#### [Directions for this task]
The entries below contain a line with "CrMoW2N4(010) surface (Cm), slab" and a line with "(110) orthorhombic Ba2SrTi3O9". Quote exactly those two lines and all lines between them.

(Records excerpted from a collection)
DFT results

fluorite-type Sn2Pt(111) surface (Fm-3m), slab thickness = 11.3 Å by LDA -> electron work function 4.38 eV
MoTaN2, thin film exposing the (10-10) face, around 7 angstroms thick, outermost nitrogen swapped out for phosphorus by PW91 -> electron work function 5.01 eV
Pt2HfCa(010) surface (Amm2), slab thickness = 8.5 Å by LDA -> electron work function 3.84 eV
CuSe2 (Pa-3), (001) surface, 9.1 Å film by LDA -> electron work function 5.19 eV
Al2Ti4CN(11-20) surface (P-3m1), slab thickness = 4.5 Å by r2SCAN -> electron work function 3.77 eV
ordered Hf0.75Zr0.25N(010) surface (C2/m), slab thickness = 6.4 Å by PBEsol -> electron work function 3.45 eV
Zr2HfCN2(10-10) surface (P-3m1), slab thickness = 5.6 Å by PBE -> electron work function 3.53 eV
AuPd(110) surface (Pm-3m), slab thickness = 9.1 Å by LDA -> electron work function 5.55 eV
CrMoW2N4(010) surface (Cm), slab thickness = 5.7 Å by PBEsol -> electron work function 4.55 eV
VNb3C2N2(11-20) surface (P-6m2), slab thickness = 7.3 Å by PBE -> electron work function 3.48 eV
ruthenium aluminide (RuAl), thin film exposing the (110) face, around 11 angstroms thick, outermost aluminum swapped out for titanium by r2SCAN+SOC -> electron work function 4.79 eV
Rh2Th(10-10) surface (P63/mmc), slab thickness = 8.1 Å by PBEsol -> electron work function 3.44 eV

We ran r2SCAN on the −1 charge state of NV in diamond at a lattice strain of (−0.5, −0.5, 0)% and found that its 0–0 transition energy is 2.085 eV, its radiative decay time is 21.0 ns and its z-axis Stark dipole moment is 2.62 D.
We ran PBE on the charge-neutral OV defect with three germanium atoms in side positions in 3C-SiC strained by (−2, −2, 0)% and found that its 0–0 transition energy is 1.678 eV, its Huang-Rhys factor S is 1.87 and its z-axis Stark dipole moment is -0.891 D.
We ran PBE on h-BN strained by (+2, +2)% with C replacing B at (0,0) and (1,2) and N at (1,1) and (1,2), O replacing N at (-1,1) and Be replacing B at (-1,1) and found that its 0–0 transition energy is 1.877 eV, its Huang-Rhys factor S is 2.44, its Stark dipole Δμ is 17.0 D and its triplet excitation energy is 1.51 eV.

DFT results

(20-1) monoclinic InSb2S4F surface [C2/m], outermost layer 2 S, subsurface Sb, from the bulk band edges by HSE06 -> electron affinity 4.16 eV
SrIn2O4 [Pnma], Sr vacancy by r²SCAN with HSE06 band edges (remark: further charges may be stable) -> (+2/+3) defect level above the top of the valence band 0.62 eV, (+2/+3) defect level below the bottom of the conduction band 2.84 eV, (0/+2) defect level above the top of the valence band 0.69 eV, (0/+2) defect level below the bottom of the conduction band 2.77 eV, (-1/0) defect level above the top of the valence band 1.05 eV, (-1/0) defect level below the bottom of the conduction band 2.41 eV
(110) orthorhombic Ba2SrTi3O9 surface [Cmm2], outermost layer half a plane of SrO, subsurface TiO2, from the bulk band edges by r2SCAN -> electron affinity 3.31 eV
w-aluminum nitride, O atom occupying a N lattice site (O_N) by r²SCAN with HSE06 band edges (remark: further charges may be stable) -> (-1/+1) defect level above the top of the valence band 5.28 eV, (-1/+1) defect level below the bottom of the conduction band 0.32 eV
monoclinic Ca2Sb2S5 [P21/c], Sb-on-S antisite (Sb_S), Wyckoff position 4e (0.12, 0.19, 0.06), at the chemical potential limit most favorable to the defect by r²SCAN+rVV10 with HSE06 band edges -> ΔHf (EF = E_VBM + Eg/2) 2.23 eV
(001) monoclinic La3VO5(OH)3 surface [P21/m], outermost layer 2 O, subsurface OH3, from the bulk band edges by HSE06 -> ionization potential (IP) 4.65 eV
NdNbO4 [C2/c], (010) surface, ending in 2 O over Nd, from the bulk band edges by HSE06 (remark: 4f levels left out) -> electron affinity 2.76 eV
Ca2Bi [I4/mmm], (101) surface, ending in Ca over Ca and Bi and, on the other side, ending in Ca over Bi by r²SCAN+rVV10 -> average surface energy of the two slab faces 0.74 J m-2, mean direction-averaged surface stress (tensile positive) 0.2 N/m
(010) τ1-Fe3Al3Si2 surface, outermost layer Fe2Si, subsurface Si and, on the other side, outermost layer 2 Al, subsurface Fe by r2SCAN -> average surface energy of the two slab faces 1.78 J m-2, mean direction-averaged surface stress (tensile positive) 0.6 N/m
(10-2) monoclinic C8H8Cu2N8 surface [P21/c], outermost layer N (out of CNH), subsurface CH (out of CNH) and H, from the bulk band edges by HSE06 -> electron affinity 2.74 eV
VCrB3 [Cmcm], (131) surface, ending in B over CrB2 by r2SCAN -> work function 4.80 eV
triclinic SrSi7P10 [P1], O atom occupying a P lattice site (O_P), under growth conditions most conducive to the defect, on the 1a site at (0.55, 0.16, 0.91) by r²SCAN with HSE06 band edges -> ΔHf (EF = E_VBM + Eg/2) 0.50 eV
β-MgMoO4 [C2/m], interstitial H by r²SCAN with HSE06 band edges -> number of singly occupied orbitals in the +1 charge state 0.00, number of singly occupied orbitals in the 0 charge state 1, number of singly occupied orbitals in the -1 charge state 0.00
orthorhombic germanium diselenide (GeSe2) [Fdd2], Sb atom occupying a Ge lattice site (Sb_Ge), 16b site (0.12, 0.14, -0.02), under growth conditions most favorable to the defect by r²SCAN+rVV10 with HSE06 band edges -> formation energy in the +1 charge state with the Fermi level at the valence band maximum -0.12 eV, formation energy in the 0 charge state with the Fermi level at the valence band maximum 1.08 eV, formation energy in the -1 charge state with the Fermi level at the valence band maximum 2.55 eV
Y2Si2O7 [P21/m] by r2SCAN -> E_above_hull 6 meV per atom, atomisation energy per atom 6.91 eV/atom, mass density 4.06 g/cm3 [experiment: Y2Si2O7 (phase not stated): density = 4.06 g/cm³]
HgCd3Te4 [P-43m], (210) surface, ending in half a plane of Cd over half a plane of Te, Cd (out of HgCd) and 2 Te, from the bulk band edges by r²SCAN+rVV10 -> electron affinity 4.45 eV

#### [Exercise answer]
CrMoW2N4(010) surface (Cm), slab thickness = 5.7 Å by PBEsol -> electron work function 4.55 eV
VNb3C2N2(11-20) surface (P-6m2), slab thickness = 7.3 Å by PBE -> electron work function 3.48 eV
ruthenium aluminide (RuAl), thin film exposing the (110) face, around 11 angstroms thick, outermost aluminum swapped out for titanium by r2SCAN+SOC -> electron work function 4.79 eV
Rh2Th(10-10) surface (P63/mmc), slab thickness = 8.1 Å by PBEsol -> electron work function 3.44 eV

We ran r2SCAN on the −1 charge state of NV in diamond at a lattice strain of (−0.5, −0.5, 0)% and found that its 0–0 transition energy is 2.085 eV, its radiative decay time is 21.0 ns and its z-axis Stark dipole moment is 2.62 D.
We ran PBE on the charge-neutral OV defect with three germanium atoms in side positions in 3C-SiC strained by (−2, −2, 0)% and found that its 0–0 transition energy is 1.678 eV, its Huang-Rhys factor S is 1.87 and its z-axis Stark dipole moment is -0.891 D.
We ran PBE on h-BN strained by (+2, +2)% with C replacing B at (0,0) and (1,2) and N at (1,1) and (1,2), O replacing N at (-1,1) and Be replacing B at (-1,1) and found that its 0–0 transition energy is 1.877 eV, its Huang-Rhys factor S is 2.44, its Stark dipole Δμ is 17.0 D and its triplet excitation energy is 1.51 eV.

DFT results

(20-1) monoclinic InSb2S4F surface [C2/m], outermost layer 2 S, subsurface Sb, from the bulk band edges by HSE06 -> electron affinity 4.16 eV
SrIn2O4 [Pnma], Sr vacancy by r²SCAN with HSE06 band edges (remark: further charges may be stable) -> (+2/+3) defect level above the top of the valence band 0.62 eV, (+2/+3) defect level below the bottom of the conduction band 2.84 eV, (0/+2) defect level above the top of the valence band 0.69 eV, (0/+2) defect level below the bottom of the conduction band 2.77 eV, (-1/0) defect level above the top of the valence band 1.05 eV, (-1/0) defect level below the bottom of the conduction band 2.41 eV
(110) orthorhombic Ba2SrTi3O9 surface [Cmm2], outermost layer half a plane of SrO, subsurface TiO2, from the bulk band edges by r2SCAN -> electron affinity 3.31 eV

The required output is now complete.